▶ _Work instruction_:
Look through the data below for the line with "anatase O₂Ti, Hᵢ, Cs" and the line with "First-principles data", then output those two and all lines in between, exactly as written.

[Saved data entries]
*** Block opens ***
beta-Ga2O3 [C2/m], S on O's site next to interstitial H, charge +1, at a 3-fold site of O, C1 symmetry; HSE06 at r2SCAN's lattice (remark: the structure may be metastable in r2SCAN); bond length r(H–O) in the defect centre: 0.972 Å; H...O separation between the hydrogen of the defect and the closest acceptor it points towards: 2.466 Å
monoclinic HfO₂ [#14], Fᵢ–Hᵢ complex, charge state 0, C1 symmetry; PBEsol at r2SCAN's lattice; bond length r(H–O) in the defect centre: 0.990 Å; H...O separation between the hydrogen of the defect and the closest acceptor it points towards: 1.794 Å; minimum F-Hf bond distance at the defect site: 2.099 Å
alpha-Al2O3 [R-3c], Mg on Al's site next to interstitial H, charge +2, C1 symmetry; RPBE at r2SCAN's lattice; bond length r(H–O) in the defect centre: 1.005 Å; H...O separation between the hydrogen of the defect and the closest acceptor it points towards: 1.654 Å
low quartz (O₂Si), Sn_Si–Hᵢ complex, charge state -1, C1 symmetry; r²SCAN; H–O bond length at the defect (72-site supercell, single k-point): 0.992 Å; H···O distance from the defect's H to the nearest acceptor it faces (72-site supercell, single k-point): 1.529 Å; total magnetic moment (spin contribution): 0 μ_B
rutile O₂Sn [#136], V_Sn–Hᵢ complex, defect charge -3, near-Cs geometry, strictly C1; RPBE at r2SCAN's lattice (remark: further local modes may be missing); bond length r(H–O) in the defect centre: 0.986 Å; H...O separation between the hydrogen of the defect and the closest acceptor it points towards: 2.281 Å
HfO₄Zr [#7], La_Hf–Hᵢ complex, polar o-phase, Hf/Zr on alternating (001) planes, q = 0, defect point group C1; RPBE at r2SCAN's lattice; bond length r(H–O) in the defect centre: 0.979 Å; H...O separation between the hydrogen of the defect and the closest acceptor it points towards: 1.902 Å
GaInO₄Zn [#10], Hᵢ–Oᵢ complex, Ga and Zn arranged in rows, defect of C1 symmetry in the +1 charge state; RPBE at r2SCAN's lattice; bond length r(H–O) in the defect centre: 1.001 Å; H...O separation between the hydrogen of the defect and the closest acceptor it points towards: 1.696 Å; O-O bond distance at the defect site: 1.458 Å
HfSiO4 [I41/amd], interstitial H, charge +1, C1 symmetry; r²SCAN; bond length r(H–O) in the defect centre: 0.996 Å; H...O separation between the hydrogen of the defect and the closest acceptor it points towards: 1.885 Å; total magnetic moment (spin contribution): 0 μ_B
monoclinic O₂Zr [#14], La_Zr–Hᵢ complex, charge state 0, C1 symmetry; PBEsol at r2SCAN's lattice (remark: the structure may be metastable in r2SCAN); bond length r(H–O) in the defect centre: 1.004 Å; H...O separation between the hydrogen of the defect and the closest acceptor it points towards: 1.721 Å
hexagonal La2O3 [P-3m1], interstitial H next to interstitial H, charge +2, at a 4-fold site of O, C1 but nearly Cs symmetry; PBEsol at r2SCAN's lattice; 2nd-shortest H-O bond distance at the defect site: 1.012 Å; r(H···O) (one H of the defect's pair, nearest acceptor it faces): 1.633 Å; minimum H-O bond distance at the defect site: 1.011 Å; hydrogen–acceptor distance d(H···O) for the other of the defect's two H atoms and the nearest acceptor it points towards: 1.647 Å
wurtzite ZnO [P63mc], vacancy of Zn next to interstitial H, charge -1, Cs symmetry; RPBE at r2SCAN's lattice (remark: further local modes may be missing); bond length r(H–O) in the defect centre: 0.991 Å; H...O separation between the hydrogen of the defect and the closest acceptor it points towards: 2.31 Å
bixbyite In₂O₃, Al_In–Hᵢ complex, charge state +1, C1 symmetry; r²SCAN; bond length r(H–O) in the defect centre: 0.981 Å; H...O separation between the hydrogen of the defect and the closest acceptor it points towards: 1.871 Å; mean separation of the defect's aluminum atom from 2 neighbouring oxygen atoms: 1.924 Å; total magnetic moment (spin contribution): 0 μ_B
cubic O₃Sc₂, Hᵢ, charge state +1, C1 symmetry; PBEsol at r2SCAN's lattice; bond length r(H–O) in the defect centre: 1.026 Å; H...O separation between the hydrogen of the defect and the closest acceptor it points towards: 1.627 Å
anatase O₂Ti, Hᵢ, Cs geometry, charge q = +1; HSE06 at r2SCAN's lattice; bond length r(H–O) in the defect centre: 0.972 Å; H...O separation between the hydrogen of the defect and the closest acceptor it points towards: 2.101 Å
sinoite (N₂OSi₂), B_Si–Hᵢ complex, charge state 0, C1 symmetry; RPBE at r2SCAN's lattice; bond length r(H–O) in the defect centre: 0.968 Å; H...N separation between the hydrogen of the defect and the closest acceptor it points towards: 2.543 Å; mean separation of the defect's boron atom from 3 neighbouring nitrogen atoms: 1.491 Å
MgO, Hᵢ, q = +1, C3v; r²SCAN; bond length r(H–O) in the defect centre: 0.973 Å; H...O separation between the hydrogen of the defect and the closest acceptor it points towards: 2.193 Å; total magnetic moment (spin contribution): 0 μ_B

First-principles data

With HSE06, we obtain for Na5CeO5 (C2/m, No. 12) a largest unsigned sphere-projected magnetic moment among oxygen sites of 0.43 Bohr magnetons. Calculations on Ca2Cu3O4Br2 (I4/mmm) with HSE06 yield a largest unsigned sphere-projected magnetic moment among copper sites of 0.72 Bohr magnetons. With HSE06, we obtain for C10H8Cl2CuN2 (P-1, No. 2) a largest unsigned sphere-projected magnetic moment among copper sites of 0.69 Bohr magnetons. Calculations on Rb4NaZn3F12 (Im-3m) with HSE06 yield a largest unsigned sphere-projected magnetic moment among zinc sites of 0.10 Bohr magnetons.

Simulation summary

Within r2SCAN, trigonal NbVSi (P3m1) is found to have a crystal density of 5.946 g/cm³, a mean NN distance of 2.449 Å, an a-axis lattice constant of 3.282 Å, a unit-cell parameter c of 5.149 Å and a Si-site bond length averaged over the 6 nearest neighbours of 2.473 Å.
Measurements on unstrained Li3Sb (β, Fm-3m) find a density of 3.29 g/cm³. Li3Sb (Fm-3m) (-1.6% biaxial strain in the (001) plane) was studied in r2SCAN, where its crystal density equals 3.448 g/cm³, its mean NN distance equals 2.815 Å, its minimum distance from Sb to its nearest neighbors equals 2.815 Å, its maximum distance from Sb to its first-shell neighbors equals 2.815 Å and its out-of-plane strain normal to (001) equals 1.784 %.
tetragonal NbIrCo2 (P4/mmm) was studied in PBEsol, where its crystal density equals 13.22 g/cm³, its mean NN distance equals 2.609 Å, its a-axis lattice constant equals 3.716 Å, its unit-cell parameter c equals 3.664 Å and its Nb-site bond length averaged over the 12 nearest neighbours equals 2.615 Å.
rhombohedral KICl2 (R-3m) was studied in r2SCAN, where its crystal density equals 3.041 g/cm³, its mean NN distance equals 2.781 Å, its a-axis lattice constant equals 5.940 Å, its unit-cell parameter c equals 12.70 Å and its K-site bond length averaged over the 8 nearest neighbours equals 3.542 Å.
trigonal ordered Sc0.5Al0.5N (P3m1) was studied in PBEsol, where its crystal density equals 3.383 g/cm³, its mean NN distance equals 1.940 Å, its a-axis lattice constant equals 3.327 Å, its unit-cell parameter c equals 5.118 Å and its Al-site bond length averaged over the 4 nearest neighbours equals 1.955 Å.
tetragonal HfCo2Si2 (I4/mmm) was studied in PBEsol, where its crystal density equals 9.035 g/cm³, its mean NN distance equals 2.342 Å, its a-axis lattice constant equals 3.689 Å, its unit-cell parameter c equals 9.522 Å and its Co-site bond length averaged over the 4 nearest neighbours equals 2.214 Å.
NaNCSe (R3m) was studied in PBEsol, where its crystal density equals 2.462 g/cm³, its mean NN distance equals 1.691 Å, its a-axis lattice constant equals 4.207 Å, its unit-cell parameter c equals 16.90 Å and its avg. 1NN shell distance (Se site) equals 1.765 Å.
Experiment gives unstrained Sn (α (gray tin, diamond cubic), Fd-3m) a density of 5.77 g/cm³. diamond cubic Sn (+2.25% (110) biaxial strain) was studied in r2SCAN, where its crystal density equals 5.396 g/cm³, its mean NN distance equals 2.863 Å, its minimum distance from Sn to its nearest neighbors equals 2.863 Å, its maximum distance from Sn to its first-shell neighbors equals 2.886 Å and its out-of-plane strain normal to (110) equals -1.344 %.
Experimentally, CuZn (zhanghengite, Pm-3m) has a density of 8.32 g/cm³ (calculated from X-ray cell). Within r2SCAN, cubic CuZn (Fd-3m) is found to have a crystal density of 8.545 g/cm³, a mean NN distance of 2.534 Å, an a-axis lattice constant of 5.852 Å and a Cu-site bond length averaged over the 8 nearest neighbours of 2.534 Å.
Measurements on unstrained AlP (cubic, F-43m) find a density of 2.4 g/cm³ (300 K). Within PBEsol, zinc-blende AlP (+1% (001) biaxial strain) is found to have a crystal density of 2.329 g/cm³, a mean NN distance of 2.377 Å, a minimum distance from P to its nearest neighbors of 2.377 Å, a maximum distance from P to its first-shell neighbors of 2.377 Å and an out-of-plane strain normal to (001) of -1.051 %.
In experiments on unstrained SrF2 (Fm-3m), the density is 4.24 g/cm³ (293 K). strontiofluorite (SrF2) (-0.75% (110) biaxial strain) was studied in PBEsol, where its crystal density equals 4.386 g/cm³, its mean NN distance equals 2.483 Å, its minimum distance from Sr to its nearest neighbors equals 2.483 Å, its maximum distance from Sr to its first-shell neighbors equals 2.498 Å and its out-of-plane strain normal to (110) equals 0.657 %.
Within PBEsol, cubic YLu3Pt4Sb4 (P-43m) is found to have a crystal density of 11.52 g/cm³, a mean NN distance of 2.794 Å, an a-axis lattice constant of 6.473 Å, an average distance d_avg from Y to the 4 nearest atoms of 2.828 Å and an average distance d_avg from Lu to the 4 nearest atoms of 2.794 Å.
Within PBEsol, K4Br3Cl (Pm-3m) is found to have a crystal density of 2.623 g/cm³, a mean NN distance of 3.244 Å, an a-axis lattice constant of 6.488 Å, an average distance d_avg from Cl to the 6 nearest atoms of 3.244 Å and an average distance d_avg from Br to the 6 nearest atoms of 3.244 Å.
Within PBEsol, tetragonal Ta2IrCu (I4/mmm) is found to have a crystal density of 17.01 g/cm³, a mean NN distance of 2.767 Å, an a-axis lattice constant of 3.913 Å, a unit-cell parameter c of 7.874 Å and an Ir-site bond length averaged over the 12 nearest neighbours of 2.773 Å.
Within r2SCAN, cubic Cu3AgBr4 (Pm-3m) is found to have a crystal density of 6.214 g/cm³, a mean NN distance of 2.743 Å, an a-axis lattice constant of 5.487 Å, an average distance d_avg from Ag to the 6 nearest atoms of 2.743 Å and an average distance d_avg from Cu to the 6 nearest atoms of 2.743 Å.
cubic Sr3Ag (Pm-3m) was studied in PBEsol, where its crystal density equals 4.044 g/cm³, its mean NN distance equals 3.776 Å, its a-axis lattice constant equals 5.340 Å, its average distance d_avg from Sr to the 12 nearest atoms equals 3.776 Å and its average distance d_avg from Ag to the 12 nearest atoms equals 3.776 Å.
- amorphous phase of In-Ga-Zn-O with 1:1:2 cation stoichiometry, O atom (bonded to 1 In, 1 Ga and 2 Zn; 3.24 Å from the defect) at an O vacancy holding one H (charge +1; as H on metal; the missing O was bonded to 1 Ga and 2 Zn; nearest metals Ga at 1.8 Å, Zn at 2.0 Å, Zn at 2.5 Å, Zn at 3.5 Å and Zn at 3.7 Å): LAK on r2SCAN geometries (remark: such values missed their lab check; a learned potential made the glass) quadrupole coupling C_Q of ¹⁷O 3.50 MHz
- amorphous phase of In-Ga-Zn-O with 1:2:1 cation stoichiometry, O atom (bonded to 2 In and 1 Ga; 3.57 Å from the defect) at an O vacancy (charge 0; the missing O was bonded to 3 In; nearest metals In at 1.8 Å, In at 2.0 Å, In at 2.6 Å, Ga at 3.4 Å and Ga at 4.0 Å): r²SCAN (remark: such values missed their lab check; a learned potential made the glass; includes a lasting rearrangement of the glass) quadrupole coupling C_Q of ¹⁷O 4.77 MHz, field-gradient asymmetry η 0.22
- InGaZnO4 in a low-density amorphous state at 5.24 g/cm³, O atom (bonded to 2 Ga and 1 Zn at 1.83 to 1.96 Å), no defects, quench #1: r2SCAN with semicore states (remark: such values missed their lab check; a learned potential made the glass) quadrupole coupling C_Q of ¹⁷O 5.14 MHz
- a-In-Ga-O (cation ratio In:Ga = 3:1), O atom (bonded to 3 In and 1 Ga; 3.91 Å from the defect) at an O vacancy (charge +2; the missing O was bonded to 4 In; nearest metals In at 2.3 Å, In at 2.3 Å, In at 2.5 Å, In at 3.0 Å and In at 3.2 Å): HSE06 on r2SCAN geometries (remark: such values missed their lab check; a learned potential made the glass; includes a lasting rearrangement of the glass) quadrupole coupling C_Q of ¹⁷O 2.52 MHz
- amorphous phase of In-Ga-Zn-O with 2:3:1 cation stoichiometry, O atom (bonded to 3 In and 1 Zn; 3.09 Å from the defect) at interstitial H (charge -1; as H on metal; nearest metals Zn at 1.6 Å, Ga at 1.9 Å, Zn at 2.3 Å, Ga at 2.8 Å and Ga at 3.0 Å): r²SCAN (remark: such values missed their lab check; a learned potential made the glass; usually not the lowest form at this charge) quadrupole coupling C_Q of ¹⁷O -0.61 MHz, field-gradient asymmetry η 0.68
- amorphous In-Ga-Zn oxide (In:Ga:Zn = 4:2:3), O atom (bonded to 1 In, 1 Ga and 1 Zn; 2.97 Å from the defect) at an O vacancy holding one H (charge +1; as H on metal; the missing O was bonded to 1 In, 1 Ga and 1 Zn; nearest metals Ga at 1.9 Å, Zn at 2.3 Å, In at 2.6 Å, Zn at 3.0 Å and In at 3.5 Å): LAK on r2SCAN geometries (remark: such values missed their lab check; a learned potential made the glass) quadrupole coupling C_Q of ¹⁷O -3.03 MHz
- amorphous phase of In-Ga-Zn-O with 5:1:3 cation stoichiometry, O atom (bonded to 4 In; 3.02 Å from the defect) at an O vacancy (charge +2; the missing O was bonded to 2 In and 1 Zn; nearest metals Zn at 2.2 Å, In at 2.3 Å, In at 2.7 Å, Zn at 3.2 Å and In at 3.3 Å): LAK on r2SCAN geometries (remark: such values missed their lab check; a learned potential made the glass) quadrupole coupling C_Q of ¹⁷O -2.96 MHz
- amorphous In-Ga-Zn oxide (In:Ga:Zn = 2:1:3), O atom (bonded to 2 In and 1 Ga at 1.93 to 2.19 Å), defect-free, quenched sample 2: HSE06 on r2SCAN geometries (remark: such values missed their lab check; a learned potential made the glass) quadrupole coupling C_Q of ¹⁷O 3.66 MHz
- a-Ga-Zn-O (cation ratio Ga:Zn = 5:1), O atom (bonded to 3 Ga; 2.56 Å from the defect) at an O vacancy holding two H (charge 0; as two H on metals; the missing O was bonded to 2 Ga and 2 Zn; nearest metals Zn at 1.8 Å, Ga at 2.0 Å, Ga at 2.1 Å, Zn at 2.3 Å and Ga at 3.3 Å): r²SCAN (remark: such values missed their lab check; a learned potential made the glass) quadrupole coupling C_Q of ¹⁷O 6.00 MHz, field-gradient asymmetry η 0.13
- amorphous phase of In-Ga-Zn-O with 1:1:4 cation stoichiometry, O atom (bonded to 1 Ga and 3 Zn; 3.63 Å from the defect) at an O vacancy holding two H (charge 0; as two H on metals; the missing O was bonded to 2 Ga and 1 Zn; nearest metals Zn at 1.9 Å, Ga at 1.9 Å, Ga at 2.1 Å, Ga at 3.0 Å and Ga at 3.1 Å): r²SCAN (remark: such values missed their lab check; a learned potential made the glass; includes a lasting rearrangement of the glass) quadrupole coupling C_Q of ¹⁷O 3.00 MHz, field-gradient asymmetry η 0.58
- a-In-Ga-O (cation ratio In:Ga = 1:2), O atom (bonded to 2 In and 2 Ga; 2.55 Å from the defect) at an O vacancy holding one H (charge -1; as H on metal; the missing O was bonded to 2 In and 1 Ga; nearest metals Ga at 1.5 Å, In at 2.0 Å, In at 2.4 Å, Ga at 3.0 Å and Ga at 3.4 Å): r²SCAN (remark: such values missed their lab check; a learned potential made the glass; metals trap two of the electrons, and in HSE06 such forms are almost never as stable as charge +1) quadrupole coupling C_Q of ¹⁷O -2.38 MHz, field-gradient asymmetry η 0.52
- a-In-Ga-O (cation ratio In:Ga = 2:1), O atom (bonded to 1 In and 2 Ga; 2.46 Å from the defect) at interstitial H (charge -1; as H on metal; nearest metals Ga at 1.8 Å, In at 1.8 Å, In at 2.9 Å, Ga at 3.0 Å and Ga at 3.3 Å): LAK on r2SCAN geometries (remark: such values missed their lab check; a learned potential made the glass; usually not the lowest form at this charge) quadrupole coupling C_Q of ¹⁷O 2.34 MHz
- a-Ga-Zn-O (cation ratio Ga:Zn = 2:1), O atom (bonded to 2 Ga; 2.78 Å from the defect) at an O vacancy holding one H (charge +1; as H on metal; the missing O was bonded to 3 Ga; nearest metals Ga at 1.9 Å, Ga at 2.4 Å, Ga at 2.6 Å, Ga at 3.0 Å and Zn at 3.3 Å): HSE06 on r2SCAN geometries (remark: such values missed their lab check; a learned potential made the glass; includes a lasting rearrangement of the glass) quadrupole coupling C_Q of ¹⁷O -5.52 MHz
- amorphous phase of In-Ga-Zn-O with 2:1:1 cation stoichiometry, O atom (bonded to 1 In, 1 Ga and 1 Zn; 3.88 Å from the defect) at interstitial H (charge -1; as a hydroxyl; nearest metals In at 2.5 Å, In at 2.7 Å, Zn at 2.7 Å, In at 2.8 Å and Ga at 3.0 Å): LAK on r2SCAN geometries (remark: such values missed their lab check; a learned potential made the glass; metals trap two of the electrons, and in HSE06 such forms are almost never as stable as charge +1; includes a lasting rearrangement of the glass) quadrupole coupling C_Q of ¹⁷O 5.15 MHz
- a-In-Zn-O (cation ratio In:Zn = 1:1), O atom (bonded to 3 In and 1 Zn; 3.48 Å from the defect) at interstitial H (charge +1; as a hydroxyl; nearest metals Zn at 2.2 Å, Zn at 2.4 Å, Zn at 2.5 Å, In at 2.6 Å and In at 2.7 Å): r²SCAN (remark: such values missed their lab check; a learned potential made the glass; includes a lasting rearrangement of the glass) quadrupole coupling C_Q of ¹⁷O -2.41 MHz, field-gradient asymmetry η 0.81
- a-Ga-Zn-O (cation ratio Ga:Zn = 1:2), O atom (bonded to 2 Ga and 1 Zn; 2.57 Å from the defect) at interstitial H (charge +1; as a hydroxyl; nearest metals Ga at 2.4 Å, Zn at 2.5 Å, Zn at 2.6 Å, Ga at 2.8 Å and Zn at 3.1 Å): LAK on r2SCAN geometries (remark: such values missed their lab check; a learned potential made the glass) quadrupole coupling C_Q of ¹⁷O 4.78 MHz
- amorphous phase of In-Ga-Zn-O with 1:3:2 cation stoichiometry, O atom (bonded to 1 In and 2 Zn at 1.87 to 2.09 Å), no defects, quench #5: r²SCAN (remark: such values missed their lab check; a learned potential made the glass) quadrupole coupling C_Q of ¹⁷O 4.48 MHz, field-gradient asymmetry η 0.30
- amorphous phase of In-Ga-Zn-O with 4:1:1 cation stoichiometry, O atom (bonded to 4 In; 3.42 Å from the defect) at an O vacancy holding one H (charge -1; as H on metal; the missing O was bonded to 2 In and 1 Ga; nearest metals In at 1.7 Å, In at 1.8 Å, In at 2.1 Å, In at 3.0 Å and In at 3.6 Å): r²SCAN (remark: such values missed their lab check; a learned potential made the glass; it may ionize in a larger cell; metals trap two of the electrons, and in HSE06 such forms are almost never as stable as charge +1; the sign means little, as η is near 1) quadrupole coupling C_Q of ¹⁷O 2.93 MHz, field-gradient asymmetry η 0.92
- amorphous phase of In-Ga-Zn-O with 3:1:1 cation stoichiometry, O atom (bonded to 3 In; 3.43 Å from the defect) at an O vacancy (charge 0; the missing O was bonded to 3 In and 1 Ga; nearest metals In at 1.7 Å, Ga at 1.7 Å, In at 2.6 Å, In at 2.8 Å and In at 3.5 Å): HSE06 on r2SCAN geometries (remark: such values missed their lab check; a learned potential made the glass) quadrupole coupling C_Q of ¹⁷O 5.85 MHz
- amorphous In-Ga-Zn oxide (In:Ga:Zn = 3:1:2), O atom (bonded to 1 Ga and 3 Zn; 3.47 Å from the defect) at an O vacancy holding two H (charge 0; as two H on metals; the missing O was bonded to 2 In, 1 Ga and 1 Zn; nearest metals In at 2.1 Å, In at 2.1 Å, Ga at 2.3 Å, Zn at 2.8 Å and Ga at 3.3 Å): HSE06 on r2SCAN geometries (remark: such values missed their lab check; a learned potential made the glass; includes a lasting rearrangement of the glass) quadrupole coupling C_Q of ¹⁷O -2.87 MHz
- amorphous phase of In-Ga-Zn-O with 5:1:6 cation stoichiometry, O atom (bonded to 3 In and 1 Zn; to 4 In and 1 Zn without the defect; 3.54 Å from the defect) at an O vacancy (charge 0; the missing O was bonded to 4 In; nearest metals In at 1.5 Å, In at 2.1 Å, In at 2.2 Å, In at 2.6 Å and Zn at 3.7 Å): r²SCAN (remark: such values missed their lab check; a learned potential made the glass) quadrupole coupling C_Q of ¹⁷O 1.76 MHz, field-gradient asymmetry η 0.13
- am-In2O3, O atom (bonded to 4 In at 2.10 to 2.31 Å), no defects, quench #3: LAK on r2SCAN geometries (remark: such values missed their lab check; a learned potential made the glass) quadrupole coupling C_Q of ¹⁷O 1.33 MHz
- amorphous phase of In-Ga-Zn-O with 2:1:2 cation stoichiometry, O atom (bonded to 2 In, 1 Ga and 1 Zn at 1.87 to 2.51 Å), no defects, quench #2: r²SCAN (remark: such values missed their lab check; a learned potential made the glass) quadrupole coupling C_Q of ¹⁷O -1.97 MHz, field-gradient asymmetry η 0.41
- a-In-Zn-O (cation ratio In:Zn = 1:2), O atom (bonded to 2 In and 2 Zn; 3.18 Å from the defect) at an O vacancy holding one H (charge -1; as H on metal; the missing O was bonded to 4 In; nearest metals In at 1.9 Å, In at 2.2 Å, In at 2.3 Å, In at 2.7 Å and Zn at 2.9 Å): LAK on r2SCAN geometries (remark: such values missed their lab check; a learned potential made the glass; it may ionize in a larger cell; metals trap two of the electrons, and in HSE06 such forms are almost never as stable as charge +1; the sign means little, as η is near 1) quadrupole coupling C_Q of ¹⁷O 1.95 MHz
*** Block closes ***
▶ _Exercise answer_:
anatase O₂Ti, Hᵢ, Cs geometry, charge q = +1; HSE06 at r2SCAN's lattice; bond length r(H–O) in the defect centre: 0.972 Å; H...O separation between the hydrogen of the defect and the closest acceptor it points towards: 2.101 Å
sinoite (N₂OSi₂), B_Si–Hᵢ complex, charge state 0, C1 symmetry; RPBE at r2SCAN's lattice; bond length r(H–O) in the defect centre: 0.968 Å; H...N separation between the hydrogen of the defect and the closest acceptor it points towards: 2.543 Å; mean separation of the defect's boron atom from 3 neighbouring nitrogen atoms: 1.491 Å
MgO, Hᵢ, q = +1, C3v; r²SCAN; bond length r(H–O) in the defect centre: 0.973 Å; H...O separation between the hydrogen of the defect and the closest acceptor it points towards: 2.193 Å; total magnetic moment (spin contribution): 0 μ_B

First-principles data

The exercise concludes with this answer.